### Action item
Only the lines from the top of the data through the line with "DFT (LDA) run" should be repeated, each exactly as written.

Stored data
▼

DFT-PBEsol run on Cu₂HgPbS₂Te₂ (space group Fmm2) finished: calculated bandgap energy = 0.00 eV
DFT-HSE06 run on Hg₂Cd₂Se₂TeS (space group P1) finished: calculated bandgap energy = 0.72 eV
DFT (LDA) run on La₂PdPt (space group Amm2) finished: calculated bandgap energy = 0.00 eV
DD-r2SCANH run on Ba₄AsBr₄Cl (space group Immm) finished: calculated bandgap energy = 3.25 eV
BLYP run on Lu₂BiAsO₈ (space group C2), lattice fixed to that of Lu₂BiSbO₈ finished: calculated bandgap energy = 1.27 eV
DFT-HSE06 run on Na₃VS₂Se₂ (space group Cmm2) finished: calculated bandgap energy = 2.76 eV
DFT-HSE06 run on calcium orthostannate (space group Pbam), under 6 GPa pressure finished: calculated bandgap energy = 4.74 eV [experiment: Ca2SnO4 (Pbam) at ambient pressure: band gap = 5.05 eV]
TASK run on cooperite (platinum monosulfide), +1% [100] uniaxial strain finished: calculated bandgap energy = 0.97 eV [experiment: unstrained PtS (P42/mmc): optical gap = 0.8 eV (298 K)]
HISS+SOC run on MgPt₂Al (space group I4/mmm) finished: calculated bandgap energy = 0.00 eV
MN12-SX run on BeZnGe₂As₄ (space group I4̄), +1% uniaxial deformation along [110], cell otherwise fixed finished: calculated bandgap energy = 0.94 eV
DFT-HSE06 run on La₃Zn₂Ge (space group P4/mmm) finished: calculated bandgap energy = 0.00 eV
DFT-HSE06 run on ZrRuIrAl (space group Imm2) finished: calculated bandgap energy = 0.70 eV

Calculated properties

compound, method, interface energy per unit area [J/m2]
film of Os on β-Ga₂O₃ (-201), r²SCAN, 3.56
film of Ti₃Pt₅ on ZnO (000-1), r²SCAN, 0.42
film of YB₁₂ on ZnO (000-1), r²SCAN, -2.06
film of W₂B on GaP (100), r²SCAN, 1.23
film of NbNi₃ on 6H-SiC (0001), r²SCAN, 1.59
film of CoGa on Cd₂SeTe (001), r²SCAN, 0.85
NbPt2 on Si(110), r²SCAN, -0.37
Sc3In on 3C-SiC(001), r²SCAN, 1.17
film of Cr on Cd₂SeTe (110), r²SCAN, 1.56
film of VNi₂Ga on 4H-SiC (000-1), r²SCAN, 1.58
film of PtSn₂ on GaN (000-1), r²SCAN, 1.49
Ag3In on 6H-SiC(0001), r²SCAN, 1.79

DFT results

- interstitial O near the interface of SiO2 on Si3N4, 0.5 Å into the amorphous Si3N4 from interface 1, bonded to 2 Si at charge +1, bonded to 2 Si at charge -2: TASK (remark: one site in one model; one charge is only metastable; the glass itself may hold the carrier; the same calculation in HSE06 missed its lab check) (+1/0) charge transition level above the VBM of amorphous Si3N4 -0.23 eV
- N vacancy in the near-interface region of Si3N4 on polar-face Al0.25Ga0.75N, 1.2 Å into the amorphous Si3N4 from interface 1, the metal face, (0001), of Al0.25Ga0.75N against Si3N4, at a site bonded to 1 Ga + 2 Si: DFT-HSE06 (remark: one site in one model; the glass itself may hold the carrier; this method missed its lab check) (0/-1) charge transition level above the VBM of amorphous Si3N4 2.46 eV, CTL (0/-1) depth below the a-Si3N4 CBM 1.98 eV
- nitrogen vacancy near the a-Al2O3/a-Si3N4 interface, 0.2 Å into the amorphous Si3N4 from interface 2, at a site bonded to 2 Al + 2 Si: DFT-HSE06 (remark: one site in one model; this method missed its lab check) (0/-1) charge transition level above the VBM of amorphous Si3N4 2.22 eV, CTL (0/-1) depth below the a-Si3N4 CBM 2.22 eV, (0/-1) charge transition level above the VBM of amorphous Al2O3 4.36 eV, CTL (0/-1) depth below the a-Al2O3 CBM 1.08 eV
- interstitial H near the interface of Si3N4 on Si(001), 4.3 Å into the amorphous Si3N4 from interface 2, bonded to 1 N at charge +1, bonded to 1 Si at charge -1: DFT-HSE06 (remark: one site in one model; one charge is only metastable; this method missed its lab check) (0/-1) charge transition level above the VBM of amorphous Si3N4 0.84 eV, CTL (0/-1) depth below the a-Si3N4 CBM 3.61 eV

Computed values

At the SevenNet-l3i5 (machine-learned potential) level, Al1 O6 Pb1 Sn1 Ti1 [Pm, monoclinic] (remark: doubtful: the cell and its end members may not have kept one structure) shows a ΔE_mix vs. Amm2 PbTi₂SnO₆ and Amm2 PbAl₂SnO₆ of 33.86 meV per atom.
DFT results

Calculations on MgZn5S3Te3 in P3m1, no. 156 (+0.75% uniaxial strain along [11-20]) with LDA yield an effective mass of electrons of 0.11 mₑ.

Calculations on Mg2Cu3Si-type Mn2Co3Ge (-1% biaxial strain in the (11-20) plane) with HSE06 yield a V/N of 13.3 Å^3/atom.

With r²SCAN, we obtain for CoAg6Al in P4/mmm (+0.75% biaxial strain in the (001) plane) a theoretical E_gap of 0.00 eV.

Calculations on Ti2AlRuN4 in P-6m2, no. 187 with PBEsol yield an E_form of -0.84 eV per atom.

Calculations on K4CdZnSn2 in Cm, no. 8 with PBE0 (remark: doubtful: it includes the strain energy of another functional's geometry) yield an energy measured from that of the C2/m ordering with an unlike-pair fraction of 100% of -0.840 meV per atom.

With HSE06, we obtain for Pb2ZnSnS4 in R-3m, no. 166 (on the lattice of Pb2CdSnS4) a theoretical minimum direct energy gap of 0.705 eV.

Calculations on CoNi2Pt3Al6 in Pm, no. 6 with HSE06 yield a V/N of 13.0 Å^3/atom.

With MACE-MPA-0 (machine-learned potential), we obtain for Nb2Ni2Zn3 in C2/m, no. 12 a G_Hill of 57.13 GPa, a VRH Young's modulus of 150.8 GPa, a Voigt-Reuss-Hill Poisson ratio ν_VRH of 0.320, a polycrystalline longitudinal elastic wave velocity v_l of 5.112 km s⁻¹, a shear sound speed (polycrystalline) of 2.632 km s⁻¹ and an elastic Debye temperature θ_D of 361.0 K.

With BLYP, we obtain for RhCu5 in Cmmm, no. 65 a D(E) averaged from about 0.2 eV below to about 0.2 eV above E_F of 0.464 states/eV per atom.

With HSE06, we obtain for CuTaF6 in P4_2/mcm, no. 132 a V/N of 13.6 Å^3/atom.

Calculations on TiSe2 in R-3m (+2.4% biaxial strain in the (0001) plane) with LDA (remark: doubtful: the average over energy may be far from the value at the Fermi level itself, and can even change the other way) yield a D(E) averaged from about 0.2 eV below to about 0.2 eV above E_F of 0.317 states/eV per atom.

Calculations on Ta2W2Ru in I4/mmm, no. 139 with HSE06 yield a D(E) averaged from about 0.2 eV below to about 0.2 eV above E_F of 0.445 states/eV per atom, a G_Hill of 128.1 GPa, a VRH Young's modulus of 334.5 GPa, a stiffness matrix element C11 of 465.7 GPa, a stiffness matrix element C12 of 221.2 GPa and a stiffness matrix element C13 of 180.1 GPa.

Calculations on SrLi2Pt in Cmcm, no. 63 with PBEsol yield a V/N of 22.0 Å^3/atom.

Calculations on ZrSSe in P6_3mc, no. 186 (on the lattice of SnSSe) with LDA+SOC yield a hole eff. mass (directional harmonic avg.) of 0.277 mₑ.

With MS0, we obtain for CrCd3 in Pm-3m, no. 221 (remark: not the ground state) a D(E) averaged from about 0.2 eV below to about 0.2 eV above E_F of 0.435 states/eV per atom, an average v_F of 8.840 10⁵ m/s, a spin polarisation of the electronic states near the Fermi level of -3.58 % and a largest local spin magnetic moment μ_spin of 3.888 Bohr magnetons.

Calculations on Sr2Co2CP2 in C2/m, no. 12 with MS-B86bl yield a D(E) averaged from about 0.2 eV below to about 0.2 eV above E_F of 0.664 states/eV per atom.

▲

### Reply to the exercise
DFT-PBEsol run on Cu₂HgPbS₂Te₂ (space group Fmm2) finished: calculated bandgap energy = 0.00 eV
DFT-HSE06 run on Hg₂Cd₂Se₂TeS (space group P1) finished: calculated bandgap energy = 0.72 eV
DFT (LDA) run on La₂PdPt (space group Amm2) finished: calculated bandgap energy = 0.00 eV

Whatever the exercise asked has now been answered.